In the listing below, the line containing "Co5Ni2Pt5 (space group" marks the end; copy exactly every line from the first through that one.

• _MATERIAL PROVIDED_
↓↓↓
KSr2Cr4P4 (space group C2/m) / r2SCAN+rVV10 / net magnetic moment μ: 0.0 μB per atom
NiZn3 (space group Cm) / DFT-r2SCAN / net magnetic moment μ: 0.0 μB per atom
Ag2Hg2SiTeS4 (space group P21) / DFT-r2SCAN / net magnetic moment μ: 0.0 μB per atom
Li2Ag4Ca3Mg3F18 (space group P4/mmm) / r2SCAN+rVV10 / net magnetic moment μ: 0.0 μB per atom
Ta3SbO9 (space group Pnma) / DFT-r2SCAN / net magnetic moment μ: 0.0 μB per atom
Co5Ni2Pt5 (space group P21/m) / DFT-r2SCAN / net magnetic moment μ: 1.2 μB per atom
LiCo2Ge (space group Fm-3m) / DFT-r2SCAN / net magnetic moment μ: 0.0 μB per atom
NbSiP (space group Pnma) / DFT-r2SCAN / net magnetic moment μ: 0.0 μB per atom
zinc metaarsenite (space group P42/mbc) / DFT-r2SCAN / net magnetic moment μ: 0.0 μB per atom
MgSnSe2 (space group Pnma) / r2SCAN+rVV10 / net magnetic moment μ: 0.0 μB per atom
Ir7As5Te2Se9 (space group P1) / r2SCAN+rVV10 / net magnetic moment μ: 0.0 μB per atom
PaO2(OH)·3H2O (space group P-1) / r2SCAN+rVV10 / net magnetic moment μ: 0.0 μB per atom
CsVN2 (space group Fd-3m) / r2SCAN+rVV10 / net magnetic moment μ: 0.0 μB per atom
MgInSbTe (space group Pmn21) / r2SCAN+rVV10 / net magnetic moment μ: 0.0 μB per atom
PbGeO3 (space group R-3) / DFT-r2SCAN / net magnetic moment μ: 0.0 μB per atom
Li2SnI4 (space group R-3m) / r2SCAN+rVV10 / net magnetic moment μ: 0.0 μB per atom
V14SiCH3Se28 (space group P3) / r2SCAN+rVV10 (remark: the magnetic order is undecided) / net magnetic moment μ: 0.4 μB per atom
NaHf4Cu2Si4As2Te2Cl (space group I4/mmm) / r2SCAN+rVV10 / net magnetic moment μ: 0.0 μB per atom
Ga2Ge2O7 (space group Fd-3m) / DFT-PBEsol / net magnetic moment μ: 0.0 μB per atom
Mn5FeCr6N12 (space group Cm) / DFT-r2SCAN / net magnetic moment μ: 0.0 μB per atom
ZnAl3SnAs5 (space group C222) / DFT-r2SCAN / net magnetic moment μ: 0.0 μB per atom
Co5Al4Si6 (space group R-3m) / DFT-r2SCAN / net magnetic moment μ: 0.0 μB per atom
CsRh4Pd6Zn4As4 (space group Cmmm) / r2SCAN+rVV10 / net magnetic moment μ: 0.0 μB per atom
Ba2Be2O3Te (space group R32) / DFT-HSE06 / net magnetic moment μ: 0.0 μB per atom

DFT results

Calculations on rubidium tetratitanate (Rb$_{2}$Ti$_{4}$O$_{9}$) [C2/m, no. 12] with r2SCAN + SOC yield an energy separation of the spin-split valence bands of 0.00 meV, a valence-band spin-splitting coefficient α of 0.00 eV Å, an energy separation of the spin-split conduction bands of 0.00 meV and a CB spin-splitting coefficient α of 0.00 eV Å. With r2SCAN + SOC, we obtain for ordered Rb$_{0.8}$K$_{0.2}$Br [Immm, no. 71] an energy separation of the spin-split valence bands of 0.00 meV, a valence-band spin-splitting coefficient α of 0.00 eV Å, an energy separation of the spin-split conduction bands of 0.00 meV and a CB spin-splitting coefficient α of 0.00 eV Å.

DFT results

Calculations on Ba4AlGa3O10 (Fmm2) with r2SCAN+rVV10 yield an energy of formation of -2.63 eV/atom.
With PET-OMat-S (machine-learned potential), we obtain for tetragonal Fe₅S₄ (No. 87) (remark: doubtful: it relaxed to a cell whose proportions differ from the given one's by over 8%) a volume of 13.1 Å³/atom.
Calculations on tetragonal SnZn₄Te₅ (No. 139) with PBEsol yield a volume of 24.4 Å³/atom.
With MACE-MPA-0 (machine-learned potential), we obtain for trigonal Pd₂SrBaAs₂ (No. 164) an elastic constant C44 of 25.96 GPa, a Poisson's ratio (Hill average) of 0.307, a longitudinal speed of sound in a polycrystal of 3.909 km/s, a transverse speed of sound in a polycrystal of 2.061 km/s and an elastic Debye temperature of 234.1 K.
↑↑↑
• _EXERCISE RESULT_
KSr2Cr4P4 (space group C2/m) / r2SCAN+rVV10 / net magnetic moment μ: 0.0 μB per atom
NiZn3 (space group Cm) / DFT-r2SCAN / net magnetic moment μ: 0.0 μB per atom
Ag2Hg2SiTeS4 (space group P21) / DFT-r2SCAN / net magnetic moment μ: 0.0 μB per atom
Li2Ag4Ca3Mg3F18 (space group P4/mmm) / r2SCAN+rVV10 / net magnetic moment μ: 0.0 μB per atom
Ta3SbO9 (space group Pnma) / DFT-r2SCAN / net magnetic moment μ: 0.0 μB per atom
Co5Ni2Pt5 (space group P21/m) / DFT-r2SCAN / net magnetic moment μ: 1.2 μB per atom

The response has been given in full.